> _What is needed_
Beginning at the line containing "imaginary): 37.56 1/cm" and continuing to the end of the records below, give each line again exactly as it stands, and only those lines.

[Items listed in a dataset]
- - - -
Simulation summary

## Ag6SiSb (space group Pmm2)
PET-OMAD-S (machine-learned potential) results
lowest zone-centre optic mode frequency (negative when imaginary): 42.57 1/cm

## rhombohedral Al$_{2}$CuAg (space group R3m)
EAM (force field) results
remark: doubtful: it relaxed to a cell whose proportions differ from the given one's by over 8%
lowest zone-centre optic mode frequency (negative when imaginary): 71.39 1/cm

## Ta2O5 (space group Cmmm), +3% uniaxial strain along [100]
PBE results
lowest zone-centre optic mode frequency (negative when imaginary): -72.69 1/cm
⟨ε$_{∞}$⟩: 5.496
static refractive index n(0) averaged over directions: 2.344
expt.: unstrained Ta2O5 (phase not stated): electronic permittivity 4.84 (from refractive index squared), refractive index 2.28 (at 400 nm)

## tetragonal NiW (space group P4/mmm), (001) biaxial strain, ε = -2.4%
PET-OMat-S (machine-learned potential) results
lowest zone-centre optic mode frequency (negative when imaginary): 164.1 1/cm

## SiSn (space group P63mc), +1% uniaxial strain along [1-100]
GFN1-xTB (tight binding) results
lowest zone-centre optic mode frequency (negative when imaginary): 24.62 1/cm

## TaW4N5 (space group P-6m2)
PET-OMat-S (machine-learned potential) results
lowest zone-centre optic mode frequency (negative when imaginary): 47.22 1/cm

## indium(III) nitride
PBE+D3 results
lowest zone-centre optic mode frequency (negative when imaginary): 74.45 1/cm

## SnS2, sheet, +3% biaxial strain in its plane
r2SCAN results
lowest zone-centre optic mode frequency (negative when imaginary): 191.3 1/cm

## rhombohedral AlGa$_{2}$InO$_{6}$ (space group R3)
PBEsol results
lowest zone-centre optic mode frequency (negative when imaginary): 147.8 1/cm

## Ga$_{2}$TeSe, free-standing 2D crystal
PBEsol results
lowest zone-centre optic mode frequency (negative when imaginary): 51.89 1/cm

## 2H-aluminium phosphide
r2SCAN+D4 results
lowest zone-centre optic mode frequency (negative when imaginary): 111.5 1/cm

## tetragonal LiInO (space group P4/mmm), ε$_{biax}$ = +1.5% in the (001) plane, all other strains zero
LDA results
lowest zone-centre optic mode frequency (negative when imaginary): 73.48 1/cm

## InGaSe2, sheet, -0.8% uniaxial strain in its plane, at right angles to a shortest lattice vector
PET-OMat-S (machine-learned potential) results
lowest zone-centre optic mode frequency (negative when imaginary): 40.47 1/cm

## dolomite-type SrB$_{2}$SnO$_{6}$ (space group R-3), (0001) biaxial strain, ε = +2%
PBE results
lowest zone-centre optic mode frequency (negative when imaginary): 113.6 1/cm
⟨ε$_{∞}$⟩: 3.245
static refractive index n(0) averaged over directions: 1.801
Δn (n$_{e}$ − n$_{o}$): -0.179

## SrNi2As2 (space group I4/mmm), +3% biaxial strain in the (001) plane, other dimensions held
RPBE results
lowest zone-centre optic mode frequency (negative when imaginary): 46.77 1/cm

## hexagonal K$_{3}$Cl$_{2}$I (space group P-6m2), under 2 GPa pressure
LDA results
lowest zone-centre optic mode frequency (negative when imaginary): 66.57 1/cm
⟨ε$_{∞}$⟩: 2.898

## monoclinic Sn$_{2}$In$_{3}$CuAg$_{2}$ (space group Pm)
PET-OMAD-S (machine-learned potential) results
lowest zone-centre optic mode frequency (negative when imaginary): 37.56 1/cm

## GaBCO, free-standing 2D crystal
LDA results
lowest zone-centre optic mode frequency (negative when imaginary): 123.1 1/cm

## monoclinic NbTaN$_{2}$ (space group Cm)
PBEsol results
- - - -
> _Result for this task_
lowest zone-centre optic mode frequency (negative when imaginary): 37.56 1/cm

## GaBCO, free-standing 2D crystal
LDA results
lowest zone-centre optic mode frequency (negative when imaginary): 123.1 1/cm

## monoclinic NbTaN$_{2}$ (space group Cm)
PBEsol results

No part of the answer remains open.